== DIRECTIONS ==
Within the listing, each line that has the string "barium" should be copied.

== DATA ==

....................

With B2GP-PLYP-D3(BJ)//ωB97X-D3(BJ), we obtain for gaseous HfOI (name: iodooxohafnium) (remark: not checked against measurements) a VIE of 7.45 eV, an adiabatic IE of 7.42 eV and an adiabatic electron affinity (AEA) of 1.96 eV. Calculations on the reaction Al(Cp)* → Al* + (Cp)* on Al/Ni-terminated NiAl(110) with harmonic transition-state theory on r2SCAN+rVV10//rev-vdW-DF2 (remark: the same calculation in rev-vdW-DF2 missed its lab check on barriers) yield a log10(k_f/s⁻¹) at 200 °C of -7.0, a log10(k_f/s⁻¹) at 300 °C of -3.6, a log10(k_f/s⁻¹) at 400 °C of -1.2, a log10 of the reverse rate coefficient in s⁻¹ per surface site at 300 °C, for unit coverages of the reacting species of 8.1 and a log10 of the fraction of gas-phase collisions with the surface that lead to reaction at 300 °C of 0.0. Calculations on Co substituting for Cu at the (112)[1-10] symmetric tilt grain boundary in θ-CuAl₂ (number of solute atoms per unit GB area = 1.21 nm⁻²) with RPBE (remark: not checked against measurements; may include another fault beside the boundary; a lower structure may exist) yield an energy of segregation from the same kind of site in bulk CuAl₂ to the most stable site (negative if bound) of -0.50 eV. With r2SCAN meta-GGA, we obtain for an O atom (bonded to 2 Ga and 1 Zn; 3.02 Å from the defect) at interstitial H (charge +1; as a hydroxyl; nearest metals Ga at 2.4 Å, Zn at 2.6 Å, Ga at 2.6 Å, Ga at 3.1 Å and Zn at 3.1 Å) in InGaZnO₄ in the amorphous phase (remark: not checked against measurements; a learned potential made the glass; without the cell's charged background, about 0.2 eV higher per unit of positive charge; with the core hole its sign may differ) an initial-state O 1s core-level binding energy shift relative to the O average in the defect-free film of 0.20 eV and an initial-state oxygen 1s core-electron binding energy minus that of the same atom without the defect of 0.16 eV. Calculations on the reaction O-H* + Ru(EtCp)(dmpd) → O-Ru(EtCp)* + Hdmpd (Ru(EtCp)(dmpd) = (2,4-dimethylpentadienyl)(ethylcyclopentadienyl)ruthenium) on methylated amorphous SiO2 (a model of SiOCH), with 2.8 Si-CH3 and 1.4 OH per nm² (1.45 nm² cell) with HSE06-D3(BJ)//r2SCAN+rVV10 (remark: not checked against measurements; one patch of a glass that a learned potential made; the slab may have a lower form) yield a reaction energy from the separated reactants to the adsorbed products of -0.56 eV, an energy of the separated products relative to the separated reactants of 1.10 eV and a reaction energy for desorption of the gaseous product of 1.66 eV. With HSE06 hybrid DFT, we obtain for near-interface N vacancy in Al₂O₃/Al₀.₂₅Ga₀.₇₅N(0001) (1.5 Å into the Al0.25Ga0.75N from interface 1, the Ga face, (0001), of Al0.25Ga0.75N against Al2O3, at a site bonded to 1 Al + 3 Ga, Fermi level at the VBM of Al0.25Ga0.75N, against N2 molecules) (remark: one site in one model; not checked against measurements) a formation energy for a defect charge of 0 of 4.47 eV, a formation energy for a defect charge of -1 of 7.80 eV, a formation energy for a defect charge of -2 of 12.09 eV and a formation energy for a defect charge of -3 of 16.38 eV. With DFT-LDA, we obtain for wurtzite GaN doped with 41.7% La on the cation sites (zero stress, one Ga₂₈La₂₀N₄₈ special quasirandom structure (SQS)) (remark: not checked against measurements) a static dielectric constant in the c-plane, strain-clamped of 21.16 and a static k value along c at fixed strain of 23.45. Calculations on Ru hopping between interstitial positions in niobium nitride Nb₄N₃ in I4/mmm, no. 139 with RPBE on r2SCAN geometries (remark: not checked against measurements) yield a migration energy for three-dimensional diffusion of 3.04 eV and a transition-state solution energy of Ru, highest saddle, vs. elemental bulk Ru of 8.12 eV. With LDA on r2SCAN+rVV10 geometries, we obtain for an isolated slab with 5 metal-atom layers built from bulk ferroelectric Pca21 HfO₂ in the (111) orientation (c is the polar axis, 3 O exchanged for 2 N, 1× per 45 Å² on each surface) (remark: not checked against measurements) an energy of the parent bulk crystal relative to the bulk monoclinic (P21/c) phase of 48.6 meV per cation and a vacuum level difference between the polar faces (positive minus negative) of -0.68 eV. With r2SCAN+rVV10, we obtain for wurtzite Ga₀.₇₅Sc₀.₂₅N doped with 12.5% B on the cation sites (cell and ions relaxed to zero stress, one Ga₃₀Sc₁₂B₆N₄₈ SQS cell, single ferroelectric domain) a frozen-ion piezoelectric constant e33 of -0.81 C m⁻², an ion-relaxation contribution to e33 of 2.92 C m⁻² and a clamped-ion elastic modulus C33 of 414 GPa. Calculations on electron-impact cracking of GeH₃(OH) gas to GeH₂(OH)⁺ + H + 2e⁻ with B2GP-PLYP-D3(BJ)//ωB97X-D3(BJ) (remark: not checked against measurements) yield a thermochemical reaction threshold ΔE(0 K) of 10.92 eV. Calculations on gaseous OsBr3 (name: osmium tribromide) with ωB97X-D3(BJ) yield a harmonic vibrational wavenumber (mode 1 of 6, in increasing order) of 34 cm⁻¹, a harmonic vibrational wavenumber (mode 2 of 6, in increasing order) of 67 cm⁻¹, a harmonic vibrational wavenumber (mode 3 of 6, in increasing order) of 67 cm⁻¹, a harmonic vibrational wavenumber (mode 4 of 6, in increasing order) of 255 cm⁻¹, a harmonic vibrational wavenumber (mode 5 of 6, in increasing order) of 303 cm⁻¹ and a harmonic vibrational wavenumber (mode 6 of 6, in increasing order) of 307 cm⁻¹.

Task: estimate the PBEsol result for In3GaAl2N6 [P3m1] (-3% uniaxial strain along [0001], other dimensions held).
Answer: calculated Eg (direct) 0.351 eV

....................

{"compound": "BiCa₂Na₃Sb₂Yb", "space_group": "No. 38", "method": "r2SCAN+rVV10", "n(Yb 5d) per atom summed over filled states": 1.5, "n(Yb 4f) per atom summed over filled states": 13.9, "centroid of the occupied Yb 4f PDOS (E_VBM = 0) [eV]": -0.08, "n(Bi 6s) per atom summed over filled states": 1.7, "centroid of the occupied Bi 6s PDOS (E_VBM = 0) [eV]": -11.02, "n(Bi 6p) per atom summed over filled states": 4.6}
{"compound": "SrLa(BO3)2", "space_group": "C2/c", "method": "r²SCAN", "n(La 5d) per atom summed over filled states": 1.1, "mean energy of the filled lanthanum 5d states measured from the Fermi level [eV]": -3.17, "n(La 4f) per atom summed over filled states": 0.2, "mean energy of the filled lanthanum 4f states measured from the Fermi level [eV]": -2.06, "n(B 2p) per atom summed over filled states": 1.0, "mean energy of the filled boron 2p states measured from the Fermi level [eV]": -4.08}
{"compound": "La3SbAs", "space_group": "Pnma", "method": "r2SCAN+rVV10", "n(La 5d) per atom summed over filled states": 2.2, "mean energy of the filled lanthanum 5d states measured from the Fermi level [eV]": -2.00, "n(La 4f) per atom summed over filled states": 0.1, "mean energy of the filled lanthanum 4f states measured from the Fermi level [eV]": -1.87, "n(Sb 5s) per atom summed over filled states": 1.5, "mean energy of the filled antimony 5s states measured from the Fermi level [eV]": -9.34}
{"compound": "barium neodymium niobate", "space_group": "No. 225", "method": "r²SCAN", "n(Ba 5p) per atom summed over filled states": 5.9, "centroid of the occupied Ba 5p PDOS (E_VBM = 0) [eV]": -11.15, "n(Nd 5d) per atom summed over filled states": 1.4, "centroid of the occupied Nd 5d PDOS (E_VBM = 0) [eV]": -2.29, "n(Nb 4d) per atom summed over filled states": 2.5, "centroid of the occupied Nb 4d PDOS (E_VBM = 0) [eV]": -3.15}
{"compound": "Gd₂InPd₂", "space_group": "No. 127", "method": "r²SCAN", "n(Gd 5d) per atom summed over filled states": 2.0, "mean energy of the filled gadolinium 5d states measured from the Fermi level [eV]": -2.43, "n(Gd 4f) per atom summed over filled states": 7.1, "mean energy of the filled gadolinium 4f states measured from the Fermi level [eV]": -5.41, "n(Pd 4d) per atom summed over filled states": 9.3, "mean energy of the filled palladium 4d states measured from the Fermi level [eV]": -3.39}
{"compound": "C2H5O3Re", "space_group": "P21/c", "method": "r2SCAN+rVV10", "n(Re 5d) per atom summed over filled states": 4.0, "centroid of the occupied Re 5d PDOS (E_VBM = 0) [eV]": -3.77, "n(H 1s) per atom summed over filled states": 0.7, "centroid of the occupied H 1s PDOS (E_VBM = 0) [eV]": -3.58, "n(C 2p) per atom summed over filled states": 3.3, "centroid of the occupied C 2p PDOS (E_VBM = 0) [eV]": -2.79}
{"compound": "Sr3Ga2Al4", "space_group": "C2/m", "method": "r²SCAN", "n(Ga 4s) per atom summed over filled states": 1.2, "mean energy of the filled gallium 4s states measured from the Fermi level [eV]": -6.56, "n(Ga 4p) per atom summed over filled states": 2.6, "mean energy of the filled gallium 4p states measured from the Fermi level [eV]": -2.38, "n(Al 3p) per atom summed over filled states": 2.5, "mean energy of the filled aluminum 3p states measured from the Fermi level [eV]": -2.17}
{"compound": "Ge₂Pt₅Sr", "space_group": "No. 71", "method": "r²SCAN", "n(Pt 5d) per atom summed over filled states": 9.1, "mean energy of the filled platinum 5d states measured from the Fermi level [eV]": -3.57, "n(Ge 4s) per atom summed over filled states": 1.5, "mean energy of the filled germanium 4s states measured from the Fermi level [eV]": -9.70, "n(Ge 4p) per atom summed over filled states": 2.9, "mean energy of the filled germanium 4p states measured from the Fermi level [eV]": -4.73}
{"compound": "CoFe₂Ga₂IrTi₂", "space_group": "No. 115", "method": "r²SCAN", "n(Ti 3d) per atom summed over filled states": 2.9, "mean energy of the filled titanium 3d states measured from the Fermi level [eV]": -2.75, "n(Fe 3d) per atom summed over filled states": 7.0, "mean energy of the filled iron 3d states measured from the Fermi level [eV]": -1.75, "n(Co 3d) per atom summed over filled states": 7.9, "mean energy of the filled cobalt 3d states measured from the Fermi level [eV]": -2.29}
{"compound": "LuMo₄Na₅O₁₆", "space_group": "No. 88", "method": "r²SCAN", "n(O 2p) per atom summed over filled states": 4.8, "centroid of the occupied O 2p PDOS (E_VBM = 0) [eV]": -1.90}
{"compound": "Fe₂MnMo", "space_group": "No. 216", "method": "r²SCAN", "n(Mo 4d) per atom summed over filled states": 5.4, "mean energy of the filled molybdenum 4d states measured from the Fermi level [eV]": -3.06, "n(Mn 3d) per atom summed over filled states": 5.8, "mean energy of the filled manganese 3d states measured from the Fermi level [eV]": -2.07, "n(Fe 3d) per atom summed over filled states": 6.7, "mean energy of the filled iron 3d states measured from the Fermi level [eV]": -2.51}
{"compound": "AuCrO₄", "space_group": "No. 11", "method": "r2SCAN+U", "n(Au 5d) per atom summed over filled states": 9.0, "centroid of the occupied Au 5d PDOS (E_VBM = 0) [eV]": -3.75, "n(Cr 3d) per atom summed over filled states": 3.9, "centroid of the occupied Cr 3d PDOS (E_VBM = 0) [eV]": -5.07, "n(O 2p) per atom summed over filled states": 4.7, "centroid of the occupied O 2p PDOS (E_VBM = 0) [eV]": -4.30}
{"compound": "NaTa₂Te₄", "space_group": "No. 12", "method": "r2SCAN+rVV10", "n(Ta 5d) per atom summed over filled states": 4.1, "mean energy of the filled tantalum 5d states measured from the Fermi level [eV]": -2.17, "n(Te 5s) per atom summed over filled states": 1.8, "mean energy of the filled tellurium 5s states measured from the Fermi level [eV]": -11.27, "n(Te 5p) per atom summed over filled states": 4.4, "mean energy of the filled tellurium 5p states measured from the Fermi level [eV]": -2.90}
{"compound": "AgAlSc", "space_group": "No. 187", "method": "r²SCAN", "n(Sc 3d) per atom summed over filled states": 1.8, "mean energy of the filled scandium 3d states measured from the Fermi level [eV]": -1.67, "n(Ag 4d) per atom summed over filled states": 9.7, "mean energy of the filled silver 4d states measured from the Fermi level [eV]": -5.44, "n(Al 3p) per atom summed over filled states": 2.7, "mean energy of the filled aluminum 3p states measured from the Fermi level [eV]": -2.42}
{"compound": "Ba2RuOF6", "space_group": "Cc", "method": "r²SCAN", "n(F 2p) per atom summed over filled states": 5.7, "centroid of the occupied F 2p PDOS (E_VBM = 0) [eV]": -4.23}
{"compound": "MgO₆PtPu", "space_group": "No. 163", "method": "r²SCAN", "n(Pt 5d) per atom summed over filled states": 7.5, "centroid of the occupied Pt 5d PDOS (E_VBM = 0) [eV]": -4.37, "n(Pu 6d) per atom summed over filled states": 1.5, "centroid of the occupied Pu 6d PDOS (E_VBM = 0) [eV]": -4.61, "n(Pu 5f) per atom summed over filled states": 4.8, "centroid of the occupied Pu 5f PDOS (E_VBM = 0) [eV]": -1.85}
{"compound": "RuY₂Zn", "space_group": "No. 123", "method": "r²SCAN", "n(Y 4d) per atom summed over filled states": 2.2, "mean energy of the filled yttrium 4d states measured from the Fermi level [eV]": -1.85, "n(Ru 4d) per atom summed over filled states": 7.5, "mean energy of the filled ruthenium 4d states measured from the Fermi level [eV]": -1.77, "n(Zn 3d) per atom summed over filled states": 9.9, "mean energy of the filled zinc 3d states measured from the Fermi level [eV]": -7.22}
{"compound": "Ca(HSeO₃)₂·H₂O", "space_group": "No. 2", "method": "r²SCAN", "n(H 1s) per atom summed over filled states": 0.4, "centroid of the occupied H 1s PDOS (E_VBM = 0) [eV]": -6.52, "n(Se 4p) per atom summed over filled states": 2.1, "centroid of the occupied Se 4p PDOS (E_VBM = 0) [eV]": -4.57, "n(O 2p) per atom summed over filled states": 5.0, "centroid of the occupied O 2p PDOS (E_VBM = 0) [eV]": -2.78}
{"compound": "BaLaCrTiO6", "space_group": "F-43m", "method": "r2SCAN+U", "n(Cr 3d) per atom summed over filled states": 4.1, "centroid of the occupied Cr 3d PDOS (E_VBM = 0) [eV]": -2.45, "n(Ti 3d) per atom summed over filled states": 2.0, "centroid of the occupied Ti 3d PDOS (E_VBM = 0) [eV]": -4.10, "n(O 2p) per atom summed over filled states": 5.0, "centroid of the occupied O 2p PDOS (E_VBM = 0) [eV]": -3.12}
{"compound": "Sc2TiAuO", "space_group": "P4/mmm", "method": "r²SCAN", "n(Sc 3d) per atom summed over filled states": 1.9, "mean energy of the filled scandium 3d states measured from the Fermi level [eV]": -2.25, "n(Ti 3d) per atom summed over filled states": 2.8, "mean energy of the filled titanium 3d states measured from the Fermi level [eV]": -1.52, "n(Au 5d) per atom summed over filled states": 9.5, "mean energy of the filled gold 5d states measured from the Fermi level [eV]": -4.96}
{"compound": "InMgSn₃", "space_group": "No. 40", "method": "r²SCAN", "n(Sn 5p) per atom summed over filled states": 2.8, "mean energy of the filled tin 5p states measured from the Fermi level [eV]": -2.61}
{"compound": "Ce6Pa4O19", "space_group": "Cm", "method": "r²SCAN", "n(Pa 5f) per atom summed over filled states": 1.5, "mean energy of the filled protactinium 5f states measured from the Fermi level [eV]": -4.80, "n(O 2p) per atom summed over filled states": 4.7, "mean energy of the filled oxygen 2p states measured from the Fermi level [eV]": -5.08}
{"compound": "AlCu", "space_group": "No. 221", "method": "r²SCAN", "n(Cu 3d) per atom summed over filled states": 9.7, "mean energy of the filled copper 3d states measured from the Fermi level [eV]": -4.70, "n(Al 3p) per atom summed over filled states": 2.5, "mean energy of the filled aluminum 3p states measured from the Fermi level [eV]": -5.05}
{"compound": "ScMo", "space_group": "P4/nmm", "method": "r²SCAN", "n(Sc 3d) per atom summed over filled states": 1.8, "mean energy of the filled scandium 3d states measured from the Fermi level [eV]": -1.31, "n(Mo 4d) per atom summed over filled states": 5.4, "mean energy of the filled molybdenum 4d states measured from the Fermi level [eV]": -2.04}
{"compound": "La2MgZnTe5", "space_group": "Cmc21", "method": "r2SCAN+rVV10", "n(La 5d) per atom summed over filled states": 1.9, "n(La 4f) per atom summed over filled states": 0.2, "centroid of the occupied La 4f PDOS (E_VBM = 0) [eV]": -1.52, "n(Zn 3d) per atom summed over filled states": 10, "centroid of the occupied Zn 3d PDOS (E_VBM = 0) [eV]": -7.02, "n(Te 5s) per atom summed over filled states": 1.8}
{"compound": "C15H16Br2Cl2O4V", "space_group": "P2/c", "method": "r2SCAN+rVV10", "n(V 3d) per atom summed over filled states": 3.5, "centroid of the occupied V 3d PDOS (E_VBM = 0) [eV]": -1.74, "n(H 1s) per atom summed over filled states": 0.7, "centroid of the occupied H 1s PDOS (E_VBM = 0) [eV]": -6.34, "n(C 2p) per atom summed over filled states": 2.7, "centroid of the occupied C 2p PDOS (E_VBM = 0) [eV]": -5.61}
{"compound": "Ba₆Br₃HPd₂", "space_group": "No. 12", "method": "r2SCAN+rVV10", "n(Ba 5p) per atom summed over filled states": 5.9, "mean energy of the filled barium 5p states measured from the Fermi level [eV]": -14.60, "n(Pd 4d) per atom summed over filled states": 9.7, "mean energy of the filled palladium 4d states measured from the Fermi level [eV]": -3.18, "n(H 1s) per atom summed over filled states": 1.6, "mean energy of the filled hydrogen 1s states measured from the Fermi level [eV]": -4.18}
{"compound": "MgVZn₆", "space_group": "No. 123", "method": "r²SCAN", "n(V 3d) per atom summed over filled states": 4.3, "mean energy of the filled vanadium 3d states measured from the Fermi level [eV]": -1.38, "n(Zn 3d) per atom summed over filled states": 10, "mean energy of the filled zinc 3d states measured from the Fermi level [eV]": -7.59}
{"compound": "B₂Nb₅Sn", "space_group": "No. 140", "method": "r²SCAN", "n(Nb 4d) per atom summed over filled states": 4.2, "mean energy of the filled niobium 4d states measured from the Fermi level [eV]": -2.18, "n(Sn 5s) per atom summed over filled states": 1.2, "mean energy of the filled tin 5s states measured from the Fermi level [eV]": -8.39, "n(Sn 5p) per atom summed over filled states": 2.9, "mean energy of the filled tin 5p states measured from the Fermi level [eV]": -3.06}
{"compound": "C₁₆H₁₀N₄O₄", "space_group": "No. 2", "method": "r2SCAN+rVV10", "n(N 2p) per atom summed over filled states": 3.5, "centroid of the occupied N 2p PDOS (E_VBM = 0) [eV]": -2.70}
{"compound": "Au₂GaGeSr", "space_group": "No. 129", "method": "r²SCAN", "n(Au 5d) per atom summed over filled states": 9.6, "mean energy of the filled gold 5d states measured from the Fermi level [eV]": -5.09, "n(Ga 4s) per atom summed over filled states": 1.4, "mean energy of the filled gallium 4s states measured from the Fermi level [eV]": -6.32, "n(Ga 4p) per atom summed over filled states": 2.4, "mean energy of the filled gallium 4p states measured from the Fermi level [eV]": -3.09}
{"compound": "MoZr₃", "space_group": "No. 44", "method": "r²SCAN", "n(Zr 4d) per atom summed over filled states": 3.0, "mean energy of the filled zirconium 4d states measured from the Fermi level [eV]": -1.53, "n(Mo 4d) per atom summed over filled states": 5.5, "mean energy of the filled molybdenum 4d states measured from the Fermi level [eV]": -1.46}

....................

== RESPONSE ==
{"compound": "barium neodymium niobate", "space_group": "No. 225", "method": "r²SCAN", "n(Ba 5p) per atom summed over filled states": 5.9, "centroid of the occupied Ba 5p PDOS (E_VBM = 0) [eV]": -11.15, "n(Nd 5d) per atom summed over filled states": 1.4, "centroid of the occupied Nd 5d PDOS (E_VBM = 0) [eV]": -2.29, "n(Nb 4d) per atom summed over filled states": 2.5, "centroid of the occupied Nb 4d PDOS (E_VBM = 0) [eV]": -3.15}
{"compound": "Ba₆Br₃HPd₂", "space_group": "No. 12", "method": "r2SCAN+rVV10", "n(Ba 5p) per atom summed over filled states": 5.9, "mean energy of the filled barium 5p states measured from the Fermi level [eV]": -14.60, "n(Pd 4d) per atom summed over filled states": 9.7, "mean energy of the filled palladium 4d states measured from the Fermi level [eV]": -3.18, "n(H 1s) per atom summed over filled states": 1.6, "mean energy of the filled hydrogen 1s states measured from the Fermi level [eV]": -4.18}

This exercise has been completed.